Output, exactly as written, the lines of the data below from the one containing "Calculations on La3In8Sn3" to the end.

● **Dataset content**:
►

{"compound": "glassy Si24.9La9.9Y4.8O37.4N23", "method": "an ML model of a learned potential", "density [g/cc]": 4.2}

# Predictions of a model fitted to DFT for real and hypothetical materials (not simulated directly)

With ML-r2SCAN+rVV10, we obtain for glassy lanthanum titanium scandium oxide (Ti/(La+Ti+Sc) = 0.4, Sc/(La+Ti+Sc) = 0.09) (remark: a learned potential made the glass) a density of 5.29 g/cm³. Calculations on glassy gallium hafnium silicon germanium oxide (Hf/(Ga+Hf+Si+Ge) = 0.27, Si/(Ga+Hf+Si+Ge) = 0.14, Ge/(Ga+Hf+Si+Ge) = 0.07) with ML-r2SCAN+rVV10 (remark: a learned potential made the glass) yield a density of 5.91 g/cm³. Calculations on amorphous Zr62Ti27Bi11 oxide with ML-r2SCAN+rVV10 (remark: a learned potential made the glass) yield a density of 5.56 g/cm³. Calculations on glassy Ge–Sb–Te (17 at.% Ge, 23 at.% Sb and 60 at.% Te) with ML-r2SCAN+rVV10 (remark: a learned potential made the glass) yield a density of 5.72 g/cm³. With ML-r2SCAN+rVV10, we obtain for glassy Zr–Ge–Te–S (23 at.% Zr, 4 at.% Ge, 42 at.% Te and 31 at.% S) (remark: a learned potential made the glass) a density of 4.82 g/cm³. Calculations on glassy AlON (43.9 at.% Al, 36.4 at.% O and 19.6 at.% N) with ML-r2SCAN+rVV10 (remark: a learned potential made the glass) yield a density of 3.10 g/cm³. With ML-r2SCAN+rVV10, we obtain for amorphous As70Fe19Ti9Bi2 oxide (remark: a learned potential made the glass) a density of 4.19 g/cm³. With ML-r2SCAN+rVV10, we obtain for glassy Ge–Te–Se (21 at.% Ge, 56 at.% Te and 23 at.% Se) (remark: a learned potential made the glass) a density of 5.09 g/cm³. With ML-r2SCAN+rVV10, we obtain for glassy tungsten zirconium oxide (Zr/(W+Zr) = 0.46) (remark: a learned potential made the glass) a density of 5.59 g/cm³. With ML-r²SCAN, we obtain for glassy Fe–Co–B (44 at.% Fe, 16 at.% Co and 40 at.% B) (remark: a learned potential made the glass) a density of 7.12 g/cm³. Calculations on melt-quenched amorphous W–Mn–Ta–La (61 at.% W, 16 at.% Mn, 15 at.% Ta and 8 at.% La) with ML-r²SCAN (remark: a learned potential made the glass) yield a density of 15.06 g/cm³. With ML-r²SCAN, we obtain for melt-quenched amorphous Ti–Al–Ni (84 at.% Ti, 13 at.% Al and 3 at.% Ni) (remark: a learned potential made the glass) a density of 4.47 g/cm³. Calculations on glassy Ge–Sb–Se–S (26 at.% Ge, 16 at.% Sb, 51 at.% Se and 7 at.% S) with ML-r2SCAN+rVV10 (remark: a learned potential made the glass) yield a density of 4.63 g/cm³. With ML-r2SCAN+rVV10, we obtain for glassy silicon phosphorus strontium oxide (P/(Si+P+Sr) = 0.29, Sr/(Si+P+Sr) = 0.06) (remark: a learned potential made the glass) a density of 2.44 g/cm³. Calculations on amorphous Sr44Ti25Si22Na9 oxide with ML-r2SCAN+rVV10 (remark: a learned potential made the glass) yield a density of 3.79 g/cm³. Calculations on glassy Nb–Ga–Se (43 at.% Nb, 34 at.% Ga and 23 at.% Se) with ML-r2SCAN+rVV10 (remark: a learned potential made the glass) yield a density of 6.93 g/cm³.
{"formula": "Sc18B7Sb3S7O38", "sg": "#12", "xc": "ML-DD-r2SCANH with spin-orbit coupling", "estimated band gap [eV]": 3.50}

At the ML-DFT (r2SCAN) level, K₃ZnB₅O₁₀ (space group #18) shows a r2SCAN electronic dielectric constant of 2.33.

At the ML-r2SCAN+rVV10 level, amorphous Sn50Mg25In25 oxide (remark: a learned potential made the glass) shows a density ρ of 6.07 g/cc.

At the ML-hybrid DFT (HSE06) level, Tl₃SbF₆ (space group #186) shows a predicted band gap of 3.83 eV.

At the ML-r2SCAN+rVV10 with HSE06 band edges level, a Cr₃C₂(001) contact on AgGaSe₂(110) (remark: this method failed a lab check) shows a φBn of -0.07 eV.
ML-r2SCAN+rVV10 gives the (20-23) facet of Mg₃SbN (P6₃/mmc) an E_vac − E_VBM of 4.15 eV.
ML-DFT (r2SCAN) gives the (0001) facet of CsSb₃O₆(SeO₃)₂ (R32) an E_vac − E_VBM of 5.27 eV.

## film of TiCu2Al on In2AsP(001)
ML-r2SCAN with HSE06 band edges results
remark: this method failed a lab check
n-SBH: -0.17 eV

## film of V5Si3 on 4H-SiC(000-1)
ML-r2SCAN with HSE06 band edges results
remark: this method failed a lab check
n-SBH: 1.50 eV

## film of Nb4N5 on ZnO(000-1)
ML-r2SCAN with HSE06 band edges results
remark: this method failed a lab check
n-SBH: 0.17 eV

## film of YRh2 on CdZnTe2(001)
ML-r2SCAN with HSE06 band edges results
remark: this method failed a lab check
n-SBH: 0.43 eV

## film of Ir2Si on ZnO(10-10)
ML-r2SCAN with HSE06 band edges results
remark: this method failed a lab check
n-SBH: -0.12 eV

## film of ScRh3 on AlAs(001)
ML-r2SCAN with HSE06 band edges results
remark: this method failed a lab check
n-SBH: 0.72 eV

## Ti3AlC2 on CdZnTe2(110)
ML-r2SCAN with HSE06 band edges results
remark: this method failed a lab check
n-SBH: 0.40 eV

## film of RuSb on Ga2AsSb(110)
ML-r2SCAN with HSE06 band edges results
remark: this method failed a lab check
n-SBH: 0.20 eV

## film of Ru2P on Ga2AsSb(110)
ML-r2SCAN with HSE06 band edges results
remark: this method failed a lab check
n-SBH: 0.07 eV

## film of Sc5Si3 on Si(100), with Y segregation
ML-r2SCAN with HSE06 band edges results
remark: this method failed a lab check
n-SBH: 0.14 eV

## film of Mn3Si on Si(110), with Al segregation
ML-r2SCAN with HSE06 band edges results
remark: this method failed a lab check
n-SBH: 0.42 eV

## NbCrN on CdZnTe2(001)
ML-r2SCAN with HSE06 band edges results
remark: this method failed a lab check
n-SBH: 0.61 eV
# Values estimated by a neural network

When Y3AuO6 in R-3 is calculated with ML-r2SCAN (remark: without LO-TO splitting), the maximum zone-center phonon frequency (no LO-TO splitting) is 631 cm⁻¹. We ran ML-r2SCAN on hexagonal AgAu3Si4P4 in P6_3mc, hexagonal (remark: without LO-TO splitting) and found that its maximum zone-center phonon frequency (no LO-TO splitting) is 532 cm⁻¹. We ran ML-r2SCAN+U on hexagonal CuCrTiO4 in P6_3, hexagonal (remark: without LO-TO splitting) and found that its maximum zone-center phonon frequency (no LO-TO splitting) is 731 cm⁻¹. When orthorhombic Ca3BiZn in Pnma, orthorhombic is calculated with ML-r2SCAN+rVV10 (remark: without LO-TO splitting), the maximum zone-center phonon frequency (no LO-TO splitting) is 214 cm⁻¹. We ran ML-r2SCAN+U on monoclinic NaMnFe2(PO4)3 in C2/c, monoclinic (remark: without LO-TO splitting) and found that its maximum zone-center phonon frequency (no LO-TO splitting) is 1160 cm⁻¹. When monoclinic BaSrCrF7 in P2/c, monoclinic is calculated with ML-r2SCAN+U (remark: without LO-TO splitting), the maximum zone-center phonon frequency (no LO-TO splitting) is 589 cm⁻¹. When orthorhombic Y10ScAgP2 in Immm, orthorhombic is calculated with ML-r2SCAN (remark: without LO-TO splitting), the maximum zone-center phonon frequency (no LO-TO splitting) is 246 cm⁻¹. When RaLaAlO4 in P212121 is calculated with ML-r2SCAN (remark: without LO-TO splitting), the maximum zone-center phonon frequency (no LO-TO splitting) is 787 cm⁻¹. We ran ML-r2SCAN+rVV10 on orthorhombic ordered Ca0.8Sr0.2S in Immm, orthorhombic (remark: without LO-TO splitting) and found that its maximum zone-center phonon frequency (no LO-TO splitting) is 298 cm⁻¹. We ran ML-r2SCAN on rhombohedral AgBiS2 in R-3m, rhombohedral (remark: without LO-TO splitting) and found that its maximum zone-center phonon frequency (no LO-TO splitting) is 240 cm⁻¹. When monoclinic RbCaHgBr5 in C2/c, monoclinic is calculated with ML-r2SCAN+rVV10 (remark: without LO-TO splitting), the maximum zone-center phonon frequency (no LO-TO splitting) is 226 cm⁻¹. When HgV2O6 in C2/m is calculated with ML-r2SCAN+U (remark: without LO-TO splitting), the maximum zone-center phonon frequency (no LO-TO splitting) is 945 cm⁻¹.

Estimates, from a fitted model

# ML-estimated Knoop hardness [HV]; ML-estimated average atomic volume [Å³ per atom]; ML-estimated energy of formation [eV/at.]; ML-estimated Young modulus [GPa]; ML-estimated thermal conductivity λ [W/(m K)]
Ce$_{3}$Mg$_{8}$Mn$_{6}$Si$_{8}$Ge$_{2}$ | 622, 17.8, -0.44, 140, 2.29
ErCoGe | 593, 17.2, -0.71, 160, 3.01
SiAu$_{5}$ | 250, 16.5, 0.00, 66, 36.9
Ce$_{0.87}$Lu$_{0.13}$ | 34, 33, -0.08, 34, 8.0
MnSn$_{6}$O$_{8}$ (P6$_{3}$mc) | 310, 17.3, -1.58, 59, 2.53
Gd$_{0.3}$Sc$_{0.7}$Pd | 270, 19.0, -0.88, 100, 28.9
Sc$_{2}$Ir$_{4}$Cu$_{0.04}$Pd$_{1.96}$B | 800, 14.3, -0.78, 260, 16.0
AsPt$_{3}$ | 300, 15.3, -0.24, 130, 3.36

SeMoO5 in P4/n | ML-r2SCAN meta-GGA | predicted electronic band gap 2.80 eV
V9O26 in P2/c | ML-r2SCAN meta-GGA | rigidity modulus 22.3 GPa
SbPTeSe2 in R3m | ML-r²SCAN+rVV10 | electron effective mass 0.169 m0
Li2Si7As6 in C2/m, temperature: 300 | ML-r²SCAN+rVV10 | κ_L (avg., isotopically pure, 300 K, r2SCAN-BTE) 3.3 W/mK
AlGaMgSSe3 in P1 | ML-r²SCAN and r²SCAN+rVV10 | ε(0) 7.9
junction between Ba0.5Pb0.5TiO3 and SrZrO3, pseudomorphic on LaScO3(001) | an ML model of a dielectric-dependent hybrid + SOC (remark: this method failed a lab check) | conduction-band edge of the second layer above that of the first layer 2.02 eV
BaP2O6 in P21/c | ML-r2SCAN meta-GGA (remark: without LO-TO splitting) | highest Γ-point phonon frequency 1280 cm-1
HfBa3O5 in I4/mcm | ML-r2SCAN meta-GGA | κ_L (avg., isotopically pure, 300 K, r2SCAN-BTE) 1.30 W/mK
amorphous WO3-SnO2 (28 mol% SnO2, balance WO3) | ML-r2SCAN meta-GGA (remark: a learned potential made the glass) | DC dielectric constant 10.7
PtZn3Ba2O7 in C2 | ML-r2SCAN meta-GGA (remark: without LO-TO splitting) | highest Γ-point phonon frequency 652 cm-1
amorphous HfO2-Ga2O3-SiO2 (26.6 mol% Ga2O3 and 3.8 mol% SiO2, balance HfO2) | ML-r2SCAN meta-GGA (remark: a learned potential made the glass) | DC dielectric constant 15.2
BaHf4(PO4)6 in R-3 | ML-r2SCAN meta-GGA | electron effective mass 7.5 m0
BaSi4O9 in P321, Tb replacing Ba | ML-HSE06 hybrid DFT (remark: further charges may be stable; 4f levels left out) | (+/0) CTL above the VBM 4.87 eV
RuHf7Zn16O32 in C2/m | ML-r2SCAN meta-GGA | ion-clamped dielectric constant (r²SCAN) 4.29
amorphous Si77Ta19Ti4 oxide | an ML model of a learned potential | mass per unit volume 3.13 g/cc
Au3YS3 in P63/mmc, Y self-interstitial, in the growth that favours it most | ML-r²SCAN+rVV10 with HSE06 band edges (remark: further charges may be stable) | midgap formation energy 3.22 eV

Estimates, from a fitted model

The ML-estimated static dielectric constant of Te3Pb2 is generally given as 120.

ML estimates for known or invented materials.

When Mo_As in Ta4Co5As5 [I-4, no. 82] (growth conditions giving the lowest defect formation energy) is calculated with ML-r2SCAN with HSE06 band edges (remark: further charges may be stable), the formation energy with Fermi level in mid gap is 2.48 eV.
We ran ML-r2SCAN with HSE06 band edges on Bi vacancy in Ca3BiN [Pm-3m] (in the growth that favours it most) (remark: further charges may be stable) and found that its formation energy with Fermi level in mid gap is 0.51 eV.
We ran ML-r2SCAN with HSE06 band edges on Cl on O's site in Bi2O3 [Pbcn] (in the growth that favours it most) (remark: further charges may be stable) and found that its formation energy with Fermi level in mid gap is 0.92 eV.
We ran ML-r2SCAN with HSE06 band edges on K_Ba in ordered Ba1.5Ca0.5Si [Ibam, no. 72] (growth conditions giving the lowest defect formation energy) (remark: further charges may be stable) and found that its formation energy with Fermi level in mid gap is 0.60 eV.
We ran ML-r2SCAN with HSE06 band edges on H_i in Mg3ZnCd2P4 [P-1, no. 2] (growth conditions giving the lowest defect formation energy) (remark: further charges may be stable) and found that its formation energy with Fermi level in mid gap is 1.36 eV.
We ran ML-r2SCAN with HSE06 band edges on O_i in Pb2GeO4 (lead orthogermanate) [P21/c, no. 14] (growth conditions giving the lowest defect formation energy) (remark: further charges may be stable) and found that its formation energy with Fermi level in mid gap is 1.38 eV.
When Er on Sb's site in LaSbO4 [P21/c] (in the growth that favours it most) is calculated with ML-r2SCAN with HSE06 band edges (remark: further charges may be stable), the formation energy with Fermi level in mid gap is 1.60 eV.
We ran an ML model of the study of a defect (r2SCAN+rVV10, against HSE06's band edges) on Pd_i in BiSbTe3 [P2/m, no. 10] (remark: further charges may be stable) and found that its defect's formation energy in mid-gap, under the growth that favours it is 1.04 eV.
When interstitial Hf in Hf3TiO8 [P-1] (in the growth that favours it most) is calculated with ML-r2SCAN with HSE06 band edges (remark: further charges may be stable), the formation energy with Fermi level in mid gap is 0.30 eV.
We ran an ML model of the study of a defect (r2SCAN, against HSE06's band edges) on Cl_i in Cd2GeAs4 [Pnma, no. 62] (remark: further charges may be stable) and found that its defect's formation energy in mid-gap, under the growth that favours it is 2.06 eV.
When Ga_P in BaCuGaP2 [Cccm, no. 66] (growth conditions giving the lowest defect formation energy) is calculated with ML-r2SCAN with HSE06 band edges (remark: further charges may be stable), the formation energy with Fermi level in mid gap is 1.77 eV.
We ran ML-r2SCAN with HSE06 band edges on interstitial Ni in TiSiO4 [F-43m] (in the growth that favours it most) (remark: further charges may be stable) and found that its formation energy with Fermi level in mid gap is 2.22 eV.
Predictions of a model fitted to DFT for real and hypothetical materials (not simulated directly):

Interstitial P in KCa3Zn4In2P7 in P2/m was studied in ML-DFT-HSE06 (remark: further charges may be stable), where its acceptor level (0/-) above Ev equals 0.58 eV.

Within ML-DFT-HSE06, Tl substituting for Ga (TlGa) in GaN in No. 186 (remark: further charges may be stable) is found to have an acceptor level (0/-) above Ev of 3.21 eV.

A Ta vacancy defect (VTa) in TaMgO₂ in No. 194 was studied in ML-DFT-HSE06 (remark: further charges may be stable), where its acceptor level (0/-) above Ev equals 0.76 eV.

Within ML-DFT-HSE06, C substituting for N (CN) in HfBaN₂ in No. 129 (remark: further charges may be stable) is found to have an acceptor level (0/-) above Ev of 0.81 eV.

Surrogate-model predictions for real and hypothetical materials (not simulated directly).

[ML-r²SCAN+U] LiCu2Ni3Mo3O14 (P1, triclinic): predicted E_g = 0.51 eV
[ML-DFT (r2SCAN)] SrPdSb (Pnma, orthorhombic): predicted E_g = 0.00 eV
[ML-DFT (r2SCAN)] CuTe (Pmmn, orthorhombic): predicted E_g = 0.00 eV
[ML-r²SCAN+rVV10] K3TlSnS4 (C2, monoclinic): predicted E_g = 2.68 eV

Estimates, from a fitted model

# ML-estimated atomic volume [Å³ per atom]; ML-estimated Debye temperature [kelvins]; ML-estimated incompressibility [gigapascals]
MoC2I2N2: 24.2 160 15
V12H3Ru4NO12 (Cm): 10.03 520 190
Sr2P2PbO8: 13.37 370 80
YSbIr: 21.0 260 130
B7CaCsO12: 12.46 440 44
Hg16H14Ba3O12: 16.53 140 24
K2CdGeTe4 (I-42m): 32.9 150 18
BiAsC5S2Br2H10: 14.55 190 12
C4F10K3O9S3: 15.15 200 11
Ba2La2ZnPtO8: 14.91 340 120
BiH12C6Se2Cl3: 13.56 190 12
CuPdF6: 11.93 290 37
Na2Ru17: 14.12 440 250
PdHg2I2H8Br2O10: 13.76 180 25
Na2YH8Br5O4: 16.64 210 20
Be2IO: 16.99 300 48
Cu6BiS6: 17.84 250 69
Na2BaP2O7: 13.69 390 49
La4BaSi5O17: 13.81 440 100
Ca2YbReO6 (P21/c): 12.51 440 150
C14H16Cl2SnS2: 12.01 220 9
Cs5Mo8PNa6O0.01S31.99: 27.0 180 16
H7CSeN3S4: 13.60 230 11
Y2SiGeO7: 12.38 540 150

ML estimates for known or invented materials

Calculations on SrEuH2Br2 [P4mm, no. 99] with ML-DFT (r2SCAN) yield a bulk modulus of 36 GPa.
With ML-r2SCAN+rVV10, we obtain for C4H14MgN2O10P2 [P2_1, no. 4] an electron effective mass mn* (density of states) of 10.3 m_e.
Calculations on La3In8Sn3 [Immm] with ML-DFT (r2SCAN) yield a ρλ along the worst axis of 29.0 ×10⁻¹⁶ Ω m².
With ML-r2SCAN+U, we obtain for Ni16CoSi7O32 [Cm, no. 8] (at 300 K) a wavenumber below which vibrational modes carry 90% of the heat current of 156 1/cm.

Hg1 Mg2 S3 (space group Cc), substitutional N on the S site / ML-r2SCAN+rVV10, against HSE06's band edges / ionization energy of the deepest defect level, measured from the nearer band edge 0.88 eV
Be7 Co4 Si1 Ti3 (space group P4mm) / ML-DFT-r2SCAN / ε_2^inter(1.25 eV) 30.2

crystal  space group  case  functional  dissolution energy from the elemental solute [eV]
Nb  Im-3m  dilute Ru impurity  ML-r2SCAN  -1.1
omega-Hf  -  dilute Sc impurity  ML-r2SCAN  0.0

◄

● **Result**:
Calculations on La3In8Sn3 [Immm] with ML-DFT (r2SCAN) yield a ρλ along the worst axis of 29.0 ×10⁻¹⁶ Ω m².
With ML-r2SCAN+U, we obtain for Ni16CoSi7O32 [Cm, no. 8] (at 300 K) a wavenumber below which vibrational modes carry 90% of the heat current of 156 1/cm.

Hg1 Mg2 S3 (space group Cc), substitutional N on the S site / ML-r2SCAN+rVV10, against HSE06's band edges / ionization energy of the deepest defect level, measured from the nearer band edge 0.88 eV
Be7 Co4 Si1 Ti3 (space group P4mm) / ML-DFT-r2SCAN / ε_2^inter(1.25 eV) 30.2

crystal  space group  case  functional  dissolution energy from the elemental solute [eV]
Nb  Im-3m  dilute Ru impurity  ML-r2SCAN  -1.1
omega-Hf  -  dilute Sc impurity  ML-r2SCAN  0.0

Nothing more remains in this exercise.